WORK INSTRUCTION: Start at the line with "the ZnSnF6(01-12)/ZnO(10-10) heterojunction?" in the records below, stop at the line with "the LaTaO4(001)/MgAl2Se4(0001) heterojunction?", and return every line in that span exactly, the two end lines included.

Stored dataset items:
Task: estimate the ML-r²SCAN+rVV10 with HSE06 band edges result for P63/mmc YSF(10-10) on Pm-3m SrTiO3(110), fit 2.
Answer: valence band offset (YSF relative to SrTiO3) 1.3 eV

Q: What does ML-r²SCAN+rVV10 with HSE06 band edges give for the ferroelectric orthorhombic ZrO2(110)/Ca2Ta2O7(110) heterojunction?
A: The valence band offset (ZrO2 relative to Ca2Ta2O7) is -1.3 eV.

Task: estimate the ML-r²SCAN+rVV10 with HSE06 band edges result for Pm-3m KMgH3(110) on Pm-3m RbMnF3(100).
Answer: valence band offset (KMgH3 relative to RbMnF3) 1.0 eV

Q: What does ML-r²SCAN+rVV10 with HSE06 band edges give for the Bi2O3(010)/Cu2GeS3(010) heterojunction?
A: The valence band offset (Bi2O3 relative to Cu2GeS3) is -1.3 eV.

Q: What does ML-r²SCAN+rVV10 with HSE06 band edges give for the tetragonal GeO2(100)/AlInN2(100) [wurtzite (11-20)] heterojunction?
A: The valence band offset (GeO2 relative to AlInN2) is -1.7 eV.

Q: What does ML-r²SCAN+rVV10 with HSE06 band edges give for the PrScO3(001)/RbLaSe2(0001) heterojunction (remark: 4f levels left out)?
A: The valence band offset (PrScO3 relative to RbLaSe2) is -3.4 eV.

Q: What does ML-r²SCAN+rVV10 with HSE06 band edges give for the Sr4P2O(001)/hexagonal CdS(0001)A heterojunction?
A: The valence band offset (Sr4P2O relative to CdS) is 1.3 eV.

Task: estimate the ML-r²SCAN+rVV10 with HSE06 band edges result for F-43m ZnTe(110) on P63/mmc WS2(0001).
Answer: valence band offset (ZnTe relative to WS2) 0.0 eV

Q: What does ML-r²SCAN+rVV10 with HSE06 band edges give for the K2PdCl4(100)/monoclinic BiVO4(010) heterojunction?
A: The valence band offset (K2PdCl4 relative to BiVO4) is 1.3 eV.

Task: estimate the ML-r²SCAN+rVV10 with HSE06 band edges result for the orthorhombic CsPbBr3(010)/RbDyO2(0001) heterojunction (remark: 4f levels left out).
Answer: valence band offset (CsPbBr3 relative to RbDyO2) -1.6 eV

Task: estimate the ML-r²SCAN+rVV10 with HSE06 band edges result for the Gd3NbO7(010)/SrSe(100) heterojunction (remark: 4f levels left out).
Answer: valence band offset (Gd3NbO7 relative to SrSe) -1.1 eV

Q: What does ML-r²SCAN+rVV10 with HSE06 band edges give for the LiOH(001)/SrZnF4(001) heterojunction?
A: The valence band offset (LiOH relative to SrZnF4) is 2.7 eV.

Task: estimate the ML-r²SCAN+rVV10 with HSE06 band edges result for the Sr4As2O(001)/Ba2ZrO4(001) heterojunction.
Answer: valence band offset (Sr4As2O relative to Ba2ZrO4) 2.7 eV

Q: What does ML-r²SCAN+rVV10 with HSE06 band edges give for the trigonal GeO2(10-10)/Pb2OClF(001) heterojunction?
A: The valence band offset (GeO2 relative to Pb2OClF) is -2.1 eV.

Q: What does ML-r²SCAN+rVV10 with HSE06 band edges give for the Sb2Te3(0001)/AlGa3N4(010) [wurtzite (11-20)] heterojunction?
A: The valence band offset (Sb2Te3 relative to AlGa3N4) is 1.3 eV.

Q: What does ML-r²SCAN+rVV10 with HSE06 band edges give for the ZnSnF6(01-12)/ZnO(10-10) heterojunction?
A: The valence band offset (ZnSnF6 relative to ZnO) is -3.0 eV.

Q: What does ML-r²SCAN+rVV10 with HSE06 band edges give for the KCl(110)/SrTiO3(100) heterojunction, lattice match 3?
A: The valence band offset (KCl relative to SrTiO3) is -0.5 eV.

Q: What does ML-r²SCAN+rVV10 with HSE06 band edges give for Fm-3m CaO(100) on Imma Zn2SnO4(100) [spinel (110)]?
A: The valence band offset (CaO relative to Zn2SnO4) is 0.3 eV.

Q: What does ML-r²SCAN+rVV10 with HSE06 band edges give for the ZnSe(110)/Rb2ZnCl4(001) heterojunction?
A: The valence band offset (ZnSe relative to Rb2ZnCl4) is 2.4 eV.

Task: estimate the ML-r²SCAN+rVV10 with HSE06 band edges result for the SrZrN2(10-14)/CaMg2Sb2(10-11) heterojunction.
Answer: valence band offset (SrZrN2 relative to CaMg2Sb2) -0.9 eV

Task: estimate the ML-r²SCAN+rVV10 with HSE06 band edges result for the SiC(100) [F-43m]/InGaZnO4(11-20) heterojunction.
Answer: valence band offset (SiC relative to InGaZnO4) 1.8 eV

Q: What does ML-r²SCAN+rVV10 with HSE06 band edges give for the LaTaO4(001)/MgAl2Se4(0001) heterojunction?
A: The valence band offset (LaTaO4 relative to MgAl2Se4) is -1.5 eV.

Q: What does ML-r²SCAN+rVV10 with HSE06 band edges give for Pmc21 AlInN2(100) [wurtzite (11-20)] on Cmc21 SrBi2Ta2O9(100)?
A: The valence band offset (AlInN2 relative to SrBi2Ta2O9) is 1.0 eV.

Q: What does ML-r²SCAN+rVV10 with HSE06 band edges give for the Sc2Si2O7(110)/MoO3(100) heterojunction?
A: The valence band offset (Sc2Si2O7 relative to MoO3) is 1.4 eV.

Task: estimate the ML-r²SCAN+rVV10 with HSE06 band edges result for the Ba2BiSbO6(11-20)/AlF3(11-20) heterojunction.
Answer: valence band offset (Ba2BiSbO6 relative to AlF3) 5.1 eV

Q: What does ML-r²SCAN+rVV10 with HSE06 band edges give for R-3m Bi2Se3(0001) on Ima2 Ba2In2O5(100)?
A: The valence band offset (Bi2Se3 relative to Ba2In2O5) is 0.0 eV.

Task: estimate the ML-r²SCAN+rVV10 with HSE06 band edges result for the RhF3(10-14)/cubic C(111) heterojunction, lattice match 2.
Answer: valence band offset (RhF3 relative to C) 0.6 eV

Q: What does ML-r²SCAN+rVV10 with HSE06 band edges give for the In4Se3(010)/SiO2(100) [P4_12_12] heterojunction?
A: The valence band offset (In4Se3 relative to SiO2) is 4.1 eV.

Task: estimate the ML-r²SCAN+rVV10 with HSE06 band edges result for Fm-3m NaCl(100) on Fm-3m KF(100).
Answer: valence band offset (NaCl relative to KF) 1.3 eV

Q: What does ML-r²SCAN+rVV10 with HSE06 band edges give for the ZnO(0001)A/MgTiO3(0001) heterojunction?
A: The valence band offset (ZnO relative to MgTiO3) is 1.6 eV.

Task: estimate the ML-r²SCAN+rVV10 with HSE06 band edges result for the Sm2O2Se(01-11)/hexagonal GaN(11-20) heterojunction (remark: 4f levels left out).
Answer: valence band offset (Sm2O2Se relative to GaN) 0.6 eV

Q: What does ML-r²SCAN+rVV10 with HSE06 band edges give for the tetragonal GeO2(100)/ZrSe3(001) heterojunction?
A: The valence band offset (GeO2 relative to ZrSe3) is -3.5 eV.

ANSWER FOR THIS EXERCISE:
Q: What does ML-r²SCAN+rVV10 with HSE06 band edges give for the ZnSnF6(01-12)/ZnO(10-10) heterojunction?
A: The valence band offset (ZnSnF6 relative to ZnO) is -3.0 eV.

Q: What does ML-r²SCAN+rVV10 with HSE06 band edges give for the KCl(110)/SrTiO3(100) heterojunction, lattice match 3?
A: The valence band offset (KCl relative to SrTiO3) is -0.5 eV.

Q: What does ML-r²SCAN+rVV10 with HSE06 band edges give for Fm-3m CaO(100) on Imma Zn2SnO4(100) [spinel (110)]?
A: The valence band offset (CaO relative to Zn2SnO4) is 0.3 eV.

Q: What does ML-r²SCAN+rVV10 with HSE06 band edges give for the ZnSe(110)/Rb2ZnCl4(001) heterojunction?
A: The valence band offset (ZnSe relative to Rb2ZnCl4) is 2.4 eV.

Task: estimate the ML-r²SCAN+rVV10 with HSE06 band edges result for the SrZrN2(10-14)/CaMg2Sb2(10-11) heterojunction.
Answer: valence band offset (SrZrN2 relative to CaMg2Sb2) -0.9 eV

Task: estimate the ML-r²SCAN+rVV10 with HSE06 band edges result for the SiC(100) [F-43m]/InGaZnO4(11-20) heterojunction.
Answer: valence band offset (SiC relative to InGaZnO4) 1.8 eV

Q: What does ML-r²SCAN+rVV10 with HSE06 band edges give for the LaTaO4(001)/MgAl2Se4(0001) heterojunction?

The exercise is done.